**Task statement**
Repeat verbatim, and only, the lines of the data below, beginning at the line that contains "Br adsorbed on" and stopping after the line that contains "CH4(g), HCl(g), H2(g))".

**Data for review**
{"compound": "RuF4* on Ru(0001)", "method": "optB88-vdW//rev-vdW-DF2", "remark": "the same calculation in rev-vdW-DF2 missed its lab check; some starts fell apart, so it may be short-lived", "E_ads (negative if bound) [eV]": -4.19, "formation energy referenced to solid Ru and gas-phase HF and H2 [eV]": -0.47}
{"compound": "atomic Br adsorbed on bare anatase TiO2(101)", "system": "surface coverage 0.86 /nm²", "method": "HSE06-D3//r2SCAN+rVV10", "remark": "not checked against measurements", "adsorption energy E_ads (negative = exothermic) [eV]": -0.53, "adsorption energy with respect to 1/2 Br2(g) [eV]": 0.62}
{"compound": "MeSH adsorbed on diamond(100)-(2×1), with one H on each dimer atom", "system": "molecular adsorbate, areal density 0.99 nm⁻²", "method": "RPBE-D3//r2SCAN+rVV10", "remark": "not checked against measurements", "adsorption energy E_ads (negative = exothermic) [eV]": -0.26}
{"compound": "Al(CH3)2Cl* on Mo(111)", "method": "RPBE//rev-vdW-DF2", "remark": "the same calculation in rev-vdW-DF2 missed its lab check", "E_ads (negative if bound) [eV]": -2.11, "ΔE_form (ref. Al(s), CH4(g), HCl(g), H2(g)) [eV]": -1.86}
{"compound": "Ni(iPr-amd)2 adsorbed on Ni/Si-terminated NiSi(111)", "system": "iPr-amd: N,N'-diisopropylacetamidinate", "method": "RPBE//rev-vdW-DF2", "remark": "the same calculation in rev-vdW-DF2 missed its lab check", "E_ads (negative if bound) [eV]": -0.10, "ΔE_form (ref. Ni(s), CH4(g), NH3(g), H2(g)) [eV]": 18.43}
{"compound": "surface-bound H2O on (10-11)-oriented hexagonal MoSi2 with silicon termination", "method": "r2SCAN+rVV10//rev-vdW-DF2", "remark": "the same calculation in rev-vdW-DF2 missed its lab check", "E_ads (negative if bound) [eV]": -0.52}
{"compound": "SiH4 on Si(111) whose top Si atoms each carry one OH", "system": "molecular adsorbate, areal density 0.87 nm⁻²", "method": "HSE06-D3//r2SCAN+rVV10", "remark": "not checked against measurements; an idealized termination", "adsorption energy E_ads (negative = exothermic) [eV]": -0.24}
{"compound": "Sn(NMe2)4 adsorbed on bare monoclinic HfO2(-111)", "system": "molecular adsorbate, areal density 0.76 nm⁻²", "method": "RPBE-D3//r2SCAN+rVV10", "remark": "not checked against measurements", "adsorption energy E_ads (negative = exothermic) [eV]": -2.68}
{"compound": "Ti(OEt)4 adsorbed on hydroxylated α-Al2O3(0001), with 15.3 bridging OH per nm²", "system": "molecular adsorbate, areal density 0.73 nm⁻²", "method": "RPBE-D3//r2SCAN+rVV10", "remark": "not checked against measurements; counts from the monomer, though the vapour can be largely dimers", "adsorption energy E_ads (negative = exothermic) [eV]": -1.53}
{"compound": "SiMe3(NMe2) adsorbed on bare GaN(10-10)", "system": "coverage 1.01 per nm², intact", "method": "ωB97M-V//r2SCAN+rVV10", "remark": "not checked against measurements; at best metastable, as a reacted form is lower in r2SCAN+rVV10", "adsorption energy E_ads (negative = exothermic) [eV]": -1.85}
{"compound": "TiN(111) with 1 ML NH on the next N sites and adsorbed C2H2", "system": "molecular adsorbate, areal density 1.08 nm⁻²", "method": "rev-vdW-DF2", "remark": "not checked against measurements; an idealized termination", "adsorption energy E_ads (negative = exothermic) [eV]": -0.76}
{"compound": "Si0.5Ge0.5(100) with OH on each dimer's Si and H on its Ge, on alternate sides of the row, with adsorbed TiCl4", "system": "molecular adsorbate, areal density 0.82 nm⁻²", "method": "RPA@PBEsol//r2SCAN+rVV10", "remark": "not checked against measurements; one random arrangement of the alloy", "adsorption energy E_ads (negative = exothermic) [eV]": -0.75}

**Answer to this problem**
{"compound": "atomic Br adsorbed on bare anatase TiO2(101)", "system": "surface coverage 0.86 /nm²", "method": "HSE06-D3//r2SCAN+rVV10", "remark": "not checked against measurements", "adsorption energy E_ads (negative = exothermic) [eV]": -0.53, "adsorption energy with respect to 1/2 Br2(g) [eV]": 0.62}
{"compound": "MeSH adsorbed on diamond(100)-(2×1), with one H on each dimer atom", "system": "molecular adsorbate, areal density 0.99 nm⁻²", "method": "RPBE-D3//r2SCAN+rVV10", "remark": "not checked against measurements", "adsorption energy E_ads (negative = exothermic) [eV]": -0.26}
{"compound": "Al(CH3)2Cl* on Mo(111)", "method": "RPBE//rev-vdW-DF2", "remark": "the same calculation in rev-vdW-DF2 missed its lab check", "E_ads (negative if bound) [eV]": -2.11, "ΔE_form (ref. Al(s), CH4(g), HCl(g), H2(g)) [eV]": -1.86}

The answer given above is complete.